**EXERCISE OBJECTIVE**.
From the line with "First-principles data" through the line with "La vacancy in", inclusive, return each line of the data below exactly and leave the rest out.

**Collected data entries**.

<<<<

Calculated properties

Crystal & Space group & Method & Result \\
\hline
Sr3Cu2Si4 & C2/m, no. 12 & r²SCAN & plasma frequency ωp 3.25 eV; rms electron group velocity at EF 4.68 ×10⁵ m/s; ρ0λ product 23.9 ×10⁻¹⁶ Ω m²; lowest Drude plasma frequency 1.79 eV; largest intraband plasma frequency 3.99 eV; resistivity scaling figure of merit ρλ for the best axis 16.9 ×10⁻¹⁶ Ω m² \\
LaRh2GaGe & I4mm & r²SCAN & plasma frequency ωp 4.31 eV; rms electron group velocity at EF 4.96 ×10⁵ m/s; ρ0λ product 15.3 ×10⁻¹⁶ Ω m²; lowest Drude plasma frequency 3.35 eV; largest intraband plasma frequency 5.77 eV; resistivity scaling figure of merit ρλ for the best axis 9.08 ×10⁻¹⁶ Ω m² \\
Ta6Cu8Be15 & Fm-3m & r²SCAN & plasma frequency ωp 1.33 eV; rms electron group velocity at EF 2.23 ×10⁵ m/s; ρ0λ product 71.0 ×10⁻¹⁶ Ω m² \\
BaCuIn3 & I4mm, no. 107 & r²SCAN & plasma frequency ωp 5.27 eV; rms electron group velocity at EF 8.50 ×10⁵ m/s; ρ0λ product 15.4 ×10⁻¹⁶ Ω m²; lowest Drude plasma frequency 4.67 eV; largest intraband plasma frequency 5.54 eV; resistivity scaling figure of merit ρλ for the best axis 13.7 ×10⁻¹⁶ Ω m² \\
Mg2RhIn & I-4m2 & r²SCAN & plasma frequency ωp 5.04 eV; rms electron group velocity at EF 7.20 ×10⁵ m/s; ρ0λ product 14.2 ×10⁻¹⁶ Ω m²; lowest Drude plasma frequency 4.13 eV; largest intraband plasma frequency 5.44 eV; resistivity scaling figure of merit ρλ for the best axis 12.8 ×10⁻¹⁶ Ω m² \\
Pt5TlAs & P4/mmm & r²SCAN & plasma frequency ωp 2.92 eV; rms electron group velocity at EF 5.69 ×10⁵ m/s; ρ0λ product 37.8 ×10⁻¹⁶ Ω m²; lowest Drude plasma frequency 2.76 eV; largest intraband plasma frequency 3.23 eV; resistivity scaling figure of merit ρλ for the best axis 30.0 ×10⁻¹⁶ Ω m² \\
Sc2Pd3Ga5 & Cmc21, no. 36 & r²SCAN & plasma frequency ωp 3.89 eV; rms electron group velocity at EF 5.17 ×10⁵ m/s; ρ0λ product 17.6 ×10⁻¹⁶ Ω m²; lowest Drude plasma frequency 2.13 eV; largest intraband plasma frequency 5.32 eV; resistivity scaling figure of merit ρλ for the best axis 9.73 ×10⁻¹⁶ Ω m² \\
Y3ZnN & Cmcm, no. 63 & r²SCAN & plasma frequency ωp 2.37 eV; rms electron group velocity at EF 3.20 ×10⁵ m/s; ρ0λ product 31.4 ×10⁻¹⁶ Ω m²; lowest Drude plasma frequency 1.41 eV; largest intraband plasma frequency 3.46 eV; resistivity scaling figure of merit ρλ for the best axis 16.7 ×10⁻¹⁶ Ω m² \\
YMnSi2 & Cmcm & r²SCAN & plasma frequency ωp 2.38 eV; rms electron group velocity at EF 3.59 ×10⁵ m/s; ρ0λ product 33.8 ×10⁻¹⁶ Ω m²; lowest Drude plasma frequency 2.19 eV; largest intraband plasma frequency 2.58 eV; resistivity scaling figure of merit ρλ for the best axis 29.7 ×10⁻¹⁶ Ω m² \\
Zr8Sb & I4/mmm & r²SCAN & plasma frequency ωp 2.95 eV; rms electron group velocity at EF 2.79 ×10⁵ m/s; ρ0λ product 17.5 ×10⁻¹⁶ Ω m²; lowest Drude plasma frequency 2.91 eV; largest intraband plasma frequency 2.96 eV; resistivity scaling figure of merit ρλ for the best axis 16.8 ×10⁻¹⁶ Ω m² \\
La4AuIn12 & Im-3m & r²SCAN & plasma frequency ωp 3.53 eV; rms electron group velocity at EF 5.34 ×10⁵ m/s; ρ0λ product 23.4 ×10⁻¹⁶ Ω m² \\
Cu2Si & Cmcm & r²SCAN & plasma frequency ωp 5.37 eV; rms electron group velocity at EF 8.89 ×10⁵ m/s; ρ0λ product 16.0 ×10⁻¹⁶ Ω m²; lowest Drude plasma frequency 4.15 eV; largest intraband plasma frequency 7.08 eV; resistivity scaling figure of merit ρλ for the best axis 9.74 ×10⁻¹⁶ Ω m² \\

First-principles data

GGA-PBEsol predicts that SnSiO4 (P63mc) (remark: doubtful: the cell and its end members may not have kept one structure) has an energy of mixing from SiO2 and SnO2 in the P63/mmc structure of 17.19 meV/atom.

DFT results

Nb2Ta5 [R-3m] by DFT-PBEsol → bulk resistivity at room temperature 16.6 uOhm cm
AlW2Si3 [P4mm] by DFT-r2SCAN → bulk resistivity at room temperature 24.1 uOhm cm
InAgTi4N2 [P-6m2] by DFT-r2SCAN → bulk resistivity at room temperature 49.7 uOhm cm
InMg7 [P-6m2] by DFT-PBEsol → bulk resistivity at room temperature 8.1 uOhm cm
ZnCuPtSr [R3m] by DFT-r2SCAN → bulk resistivity at room temperature 13.1 uOhm cm
Y2RuSi [P4/mmm], on the lattice of Y2RuAl by DFT-r2SCAN → bulk resistivity at room temperature 18.2 uOhm cm
Zr3ON [R32] by DFT-r2SCAN → bulk resistivity at room temperature 85.8 uOhm cm
SnAlNb4C2 [P-6m2] by DFT-r2SCAN → bulk resistivity at room temperature 27.4 uOhm cm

rhombohedral intermetallic Cr₇Tc in R3̄m, rhombohedral was studied in DFT-r2SCAN, where its V/N equals 13 Å³/atom.

La vacancy in La3SnO6 in R-3 was studied in r²SCAN, against HSE06's band edges, where its defect donor level below the conduction band edge equals 1.73 eV, its E_A − E_V equals 1.58 eV and its distance of the deepest charge transition level from the closer band edge equals 1.58 eV.

tetragonal intermetallic TiMnIr₂ in P4/mmm, tetragonal was studied in DFT-r2SCAN, where its root mean square Fermi velocity equals 5.39 10⁵ m/s, its plasma energy along the a direction equals 3.46 eV, its plasma frequency ω_p along b equals 3.46 eV and its unscreened plasma frequency along c equals 4.92 eV.

tetragonal intermetallic MgNb₂Al₄ in I4/mmm, tetragonal was studied in DFT-r2SCAN, where its V/N equals 18 Å³/atom.

Within DFT-r2SCAN, a sulfur interstitial in orthorhombic Ba₅Ga₆O₁₄ (barium gallium oxide) in Cmc2₁, orthorhombic (remark: for that concentration alone) is found to have a binding energy E_b of one inserted S atom of -1.34 eV.

monoclinic Zr₆As₂O in C2/m, monoclinic was studied in DFT-PBEsol, where its ΔE_f equals -1.3 eV/atom.

tetragonal Ag₂ZnGeTe₄ in I4̄, tetragonal was studied in the study of doping limits (r²SCAN, against HSE06's band edges), where its E_C − E_F at the n-type doping limit equals 0.21 eV and its p-type pinning energy relative to the VBM equals -0.13 eV.

A (112̄0) slab of rhombohedral CdAlSbTe in R3m, rhombohedral was studied in the study of adsorption in HSE06 (starting from r²SCAN+rVV10's structures), where its adsorption energy E_ads of H at the HSE06 level equals 0.40 eV.

ilmenite-type CaSnO₃ was studied in DFT-HSE06, where its ΔE_f equals -2.3 eV/atom.

Ba2H3I in P-3m1 was studied in DFT-r2SCAN, where its ΔE_f equals -1.1 eV/atom.

Within RPBE, a (111) slab of orthorhombic PrSnGe (praseodymium tin germanide) in Cmcm, orthorhombic is found to have a DFT-RPBE adsorption energy E_ads of N of 0.18 eV.

A (112) slab of orthorhombic TiNiSi in Pnma, orthorhombic (ISPIN = 1) was studied in DFT-r2SCAN, where its surface energy equals 2.4 J m⁻².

| compound | space group | system | method | result |
|---|---|---|---|---|
| Ag2MgGeSe4 | Pc | H interstitial (H_i) | the study of a defect (r2SCAN+rVV10, against HSE06's band edges) | defect's formation energy in mid-gap, under the growth that favours it 1.40 eV |
| Ga3AsSe3 | Cm | - | r2SCAN+rVV10 | bulk modulus 47 GPa |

AlSc2N3 (I4/mmm) was studied in r2SCAN (remark: doubtful: it includes the strain energy of another functional's geometry), where its enthalpy of formation equals -1.84 eV/atom. GaScO3 (R3c) (on the lattice of InGaO3) was studied in PBEsol, where its polycrystalline shear modulus in the Voigt-Reuss-Hill approximation equals 70.06 GPa, its VRH-averaged elastic modulus E equals 182.2 GPa, its second-order elastic constant C11 equals 283.5 GPa, its second-order elastic constant C12 equals 134.4 GPa and its second-order elastic constant C13 equals 83.40 GPa.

Ag2Mn3(P2O7)2 (P-1) by r2SCAN+U → bulk over shear modulus 2.94, longitudinal sound speed 5.75 km/s, transverse sound speed 2.78 km/s, mean sound speed 3.13 km/s, Debye temperature 408 K, minimum lattice thermal conductivity 1.2 W/(m K)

Compound  Symmetry  Functional  Remark  Result
wolframite-type GaNbO4  -  DFT (r2SCAN)  -  avg. distance from Ga to its 6 NNs 1.993 Å
orthorhombic Hf8AlGaGe2B4  Imm2  DFT (r2SCAN)  doubtful: the cells may differ in a second way, such as a distortion that only some of them made, so their differences needn't come from the stated change  avg. distance from Ga to its 6 NNs 2.935 Å; avg. distance from Al to its 6 NNs 2.917 Å
AlGa3Sb4O16  C2  DFT (r2SCAN)  -  avg. distance from Ga to its 6 NNs 1.996 Å; avg. distance from Al to its 6 NNs 1.938 Å
monoclinic K2Fe2AlGaH12  C2  DFT (r2SCAN)  doubtful  avg. distance from Ga to its 6 NNs 1.838 Å
AlGa2PAs2  C2/m  DFT (r2SCAN)  -  avg. distance from Ga to its 6 NNs 2.631 Å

Calculations on beta-zirconium nitride bromide with HSE06+D3(BJ) yield a calculated smallest direct gap of 3.082 eV.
DFT (PBEsol) gives Fe2PtNi [Pmmm, #47] a heat of formation of -0.12 eV/atom. DFT-LDA predicts that Fe3SSe2 [P6_3/mmc, #194] (remark: doubtful: it includes the strain energy of another functional's geometry) has a heat of formation of -0.14 eV/atom. DFT (PBE) gives ordered PdGe0.25Si0.75 [Pm, #6] (remark: doubtful: it includes the strain energy of another functional's geometry) a heat of formation of -0.49 eV/atom. DFT (PBEsol) predicts that Y4Sc3GaN8 [P2/m, #10] has a heat of formation of -1.67 eV/atom. DFT (PBE) gives tetragonal SRO [I4/mcm, #140] (remark: doubtful: it includes the strain energy of another functional's geometry) a heat of formation of -1.75 eV/atom. DFT (PBE) predicts that ScHgInC2 [P-4m2] has a heat of formation of 0.89 eV/atom. SevenNet-0 (machine-learned potential) predicts that NbRuCoAl [P4mm, #99] (remark: doubtful: it relaxed to a cell whose proportions differ from the given one's by over 8%) has a heat of formation of -0.50 eV/atom. SevenNet-l3i5 (machine-learned potential) predicts that Zr3Mo3GaSn [R3] has a heat of formation of -0.27 eV/atom. SevenNet-l3i5+D3(BJ) (machine-learned potential) predicts that MgZnGe2O6 [Pmc21] has a heat of formation of -1.85 eV/atom. r²SCAN+D3(BJ) predicts that rock-salt RbCl [Fm-3m] (remark: doubtful: it includes the strain energy of another functional's geometry) has a heat of formation of -2.29 eV/atom. As measured, it has a formation enthalpy of -435.4 kJ/mol, or -2.256 eV/atom (B1, 298.15 K). DFT (PBEsol) predicts that In2Ga3AlP6 [P3m1, #156] (remark: doubtful) has a heat of formation of -0.33 eV/atom. PBE+D3(BJ) gives V2O5 (vanadium pentoxide) [C2/m, #12] a heat of formation of -2.09 eV/atom. Measurements on V2O5 (Pmmn) find a formation enthalpy of -2.31 eV/atom (298 K).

ordered AlP0.5As0.5(11-20) surface (space group R3m), t_film = 11.8 Å / DFT-LDA / calculated electronic band gap 1.01 eV
SnGe3Si8 (space group P3m1) / r²SCAN+rVV10 / calculated largest energy gap near the Fermi level 0.312 eV / calculated E_LUMO − E_HOMO 0.312 eV
fcc palladium / DFT (PBE) / Drude plasma energy ħω_p averaged over directions 7.441 eV / bulk resistivity × MFP, directional mean 4.135 10⁻¹⁶ Ω m²; vs experiment: plasma energy 6.5 eV (crystalline, Drude fit)
Ni-Fe compound Ni3Fe (space group I4/mmm), (100)-oriented surface, t_film = 7.0 Å / SevenNet-0 (machine-learned potential) / γ_surf 1.97 J/m²
cobalt nickel silicide (CoNiSi4) (space group C2/m) / DFT (PBEsol) / formation energy -0.56 eV atom⁻¹
GaSb (space group I-4m2) / DFT (PBEsol) / cell volume per atom 22.8 A^3/atom
monoclinic InGaO3(001) surface (space group C2/m), t_film = 11.8 Å / HSE06@PBE / calculated min. direct gap 2.183 eV; vs experiment: bulk InGaO3 (β-Ga2O3 type, C2/m): band gap 3.3 eV (approximate)
indium monotelluride (space group R3m), atomically thin sheet, number of layers: 1 / PBE+D3(BJ) / formation energy -0.20 eV atom⁻¹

Calculated properties

hexagonal CdPd [P-6m2]
functional: PBEsol
near-Fermi-level density of states (DOS, window half-width ≈ 0.2 eV): 0.410 states/eV per atom
average band velocity magnitude at E_F: 7.801 10⁵ m/s
Drude ħω_p (rms average over x, y and z): 6.673 eV
in-plane Drude plasma frequency: 6.389 eV
free-carrier plasma energy in the c direction: 7.208 eV
ρ × λ (directional average): 9.818 10⁻¹⁶ Ω m²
Simulation summary

| Formula | System | Method | Remark | Result |
|---|---|---|---|---|
| polar o-phase (Pca21) ZrO$_2$ (111) film with 3 layers of metal ions and vacuum on both sides | polar along c, F⁻ addition (positive face) paired with O-to-F exchange (negative face), 1 of each per cell, in-plane area 46 Å² | r²SCAN+rVV10 | not checked against measurements | avg. O bond length (O CN = 4, negative polar face) 2.19 Å; mean QTAIM charge of O coordinated by 4 cations at the negative-polarization surface -1.34 e |
| polar o-phase (Pca21) Hf$_{0.5}$Zr$_{0.5}$O$_2$ (111) film with 5 layers of metal ions and vacuum on both sides | P along c, Hf and Zr ordered on alternate planes, Cl substituted for 1 O per 45 Å² on each face, 2 Cl per O removed | r²SCAN+rVV10 | not checked against measurements; it may have no barrier to the lower form; only metastable | average bond length of 4-fold coordinated O at the positive polar surface 2.22 Å; average Bader charge of O_4c on the P+ surface -1.36 e |
| M-phase (P21/c) HfO$_2$ ($\bar{1}$11) film with 5 layers of metal ions and vacuum on both sides | 1 O removed per 44 Å² of each surface, with 2 F added in place of each | r²SCAN+rVV10 | not checked against measurements | mean bond distance from surface O to its 4 nearest-neighbor cations 2.17 Å; ⟨q$_{Bader}$⟩ of surface O_4c -1.34 e |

Simulation summary

Cs₂Cu₂Cl₃Br₃ [Cm], -0.8% uniaxial strain along [010] by DFT-LDA → net magnetization 0.0 μB per atom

## thortveitite-type Sc2Ge2O7 (C2/m), (110) surface, ending in 2 O over Sc
DFT (r2SCAN) results
filled surface states above valence top: 0.41 eV
tensile surface stress averaged over directions: 1.9 N/m

## Ni0.5Co1.5GeO4 (Fd-3m), random alloy
r2SCAN+U results
mean nearest neighbour distances (Ni–O): 2.07 Å
mean nearest neighbour distances (Co–O): 2.09 Å

## NiPt3 (P4/mmm), (100)-oriented surface, a half layer of Pt termination above NiPt
DFT (r2SCAN) results
outer atoms move out from slab middle (Pt): -0.23 Å

## Au2HfIn (Fm-3m), (111) surface, ending in half a plane of In over Au
DFT (r2SCAN) results
tensile surface stress averaged over directions: 2.5 N/m

## Ca2Bi2O5 (P21/c), Bi–Ca exchange defect, charge: 0
DFT (r2SCAN) results
energy to exchange two nearby atoms: 0.59 eV

## NbN (I41md), (103) surface, ending in N over NbN, from the bulk band edges
hybrid DFT (HSE06) results
electron affinity: 3.2 eV

## α-quartz SiO2 (P3221), interstitial O next to interstitial O
hybrid DFT (HSE06) results
remark: O_i–O_i(-3) is lower with its parts further apart; O_i–O_i(-3) may not be converged
binding energy (positive if they attract) (Fermi level at the conduction band's bottom): -4.95 eV

## calcium ferrite-type SrSc2O4, (100)-oriented surface, Sr termination above O
DFT (r2SCAN) results
empty surface states below conduction bottom: 0.96 eV
tensile surface stress averaged over directions: -0.5 N/m

## CaSc2S4 (Pnma), F_{S} defect, 4c site (0.47, 0.25, 0.28), most favorable growth conditions for this defect
r2SCAN with HSE06 band edges results
formation energy with Fermi level at valence band top (charge +1): -1.05 eV
formation energy with Fermi level at valence band top (charge 0): 1.19 eV

## Ag2InGaO4 (P-3m1), Dy on Ag's site
r2SCAN with HSE06 band edges results
remark: further charges may be stable; 4f levels left out
transition level above valence band (+2/+1): 1.57 eV
transition level below conduction band (+2/+1): 0.18 eV
transition level above valence band (+1/0): 1.70 eV
transition level below conduction band (+1/0): 0.05 eV

## Cu2InAlS4 (I-4), H_{i} defect
hybrid DFT (HSE06) results
transition level above valence band (+1/-1): 1.30 eV
transition level below conduction band (+1/-1): 0.77 eV

## CuC2N3 (Cmcm), (010)-oriented surface, N termination above 2 C, from the bulk band edges
hybrid DFT (HSE06) results
ionization potential: 6.8 eV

>>>>

**RESPONSE TO THE TASK**.
First-principles data

GGA-PBEsol predicts that SnSiO4 (P63mc) (remark: doubtful: the cell and its end members may not have kept one structure) has an energy of mixing from SiO2 and SnO2 in the P63/mmc structure of 17.19 meV/atom.

DFT results

Nb2Ta5 [R-3m] by DFT-PBEsol → bulk resistivity at room temperature 16.6 uOhm cm
AlW2Si3 [P4mm] by DFT-r2SCAN → bulk resistivity at room temperature 24.1 uOhm cm
InAgTi4N2 [P-6m2] by DFT-r2SCAN → bulk resistivity at room temperature 49.7 uOhm cm
InMg7 [P-6m2] by DFT-PBEsol → bulk resistivity at room temperature 8.1 uOhm cm
ZnCuPtSr [R3m] by DFT-r2SCAN → bulk resistivity at room temperature 13.1 uOhm cm
Y2RuSi [P4/mmm], on the lattice of Y2RuAl by DFT-r2SCAN → bulk resistivity at room temperature 18.2 uOhm cm
Zr3ON [R32] by DFT-r2SCAN → bulk resistivity at room temperature 85.8 uOhm cm
SnAlNb4C2 [P-6m2] by DFT-r2SCAN → bulk resistivity at room temperature 27.4 uOhm cm

rhombohedral intermetallic Cr₇Tc in R3̄m, rhombohedral was studied in DFT-r2SCAN, where its V/N equals 13 Å³/atom.

La vacancy in La3SnO6 in R-3 was studied in r²SCAN, against HSE06's band edges, where its defect donor level below the conduction band edge equals 1.73 eV, its E_A − E_V equals 1.58 eV and its distance of the deepest charge transition level from the closer band edge equals 1.58 eV.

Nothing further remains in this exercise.